▶ [What needs to be done]:
Please restate, word for word, each line from the one containing "Au -8.717 8.22 8.52" through the end of the entries below.

Segment Start: Dataset entries

Relaxed structures: P6/mmm La10Si8O3(10-10) on Fm-3m Au(110)

2 cells of La10Si8O3(10-10) on 9 of Au(110), with [0001] along [3-3-2]; the film is strained by +4.8% and +0.6% in the plane and −1.9% along its normal. The learned potential PET-MAD placed the film on the substrate, for up to three pairs of terminations. DFT then relaxed up to 6 Å on each side of the interface, with the rest of the substrate held and the rest of the film rigid, and the same atoms of each slab alone.

The interface (72 Au, 40 La, 12 O and 32 Si atoms), relaxed in r2SCAN+rVV10:
156
Lattice="8.722 4.1116 0 -8.722 8.2232 0 0 0 43.2" pbc="T T F"
Au -1.448 2.052 7.261
Au 1.46 2.052 7.261
Au -4.355 6.164 7.261
Au -1.448 6.164 7.261
Au 1.46 6.164 7.261
Au 4.367 6.164 7.261
Au -4.355 10.275 7.261
Au -1.448 10.275 7.261
Au 1.46 10.275 7.261
Au -2.903 4.108 8.52
Au 0.004 4.108 8.52
Au 2.912 4.108 8.52
Au 5.819 4.108 8.52
Au -8.717 8.22 8.52
Au -5.81 8.22 8.52
Au -2.903 8.22 8.52
Au 0.004 8.22 8.52
Au 2.912 8.219 8.52
Au -1.45 2.054 10.104
Au 1.458 2.054 10.104
Au -4.357 6.166 10.104
Au -1.45 6.166 10.104
Au 1.458 6.166 10.104
Au 4.365 6.166 10.104
Au -4.357 10.278 10.104
Au -1.45 10.278 10.104
Au 1.458 10.278 10.104
Au 0.002 0.001 11.518
Au -2.906 4.112 11.518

Segment End: Dataset entries

▶ [Task result]:
Au -8.717 8.22 8.52
Au -5.81 8.22 8.52
Au -2.903 8.22 8.52
Au 0.004 8.22 8.52
Au 2.912 8.219 8.52
Au -1.45 2.054 10.104
Au 1.458 2.054 10.104
Au -4.357 6.166 10.104
Au -1.45 6.166 10.104
Au 1.458 6.166 10.104
Au 4.365 6.166 10.104
Au -4.357 10.278 10.104
Au -1.45 10.278 10.104
Au 1.458 10.278 10.104
Au 0.002 0.001 11.518
Au -2.906 4.112 11.518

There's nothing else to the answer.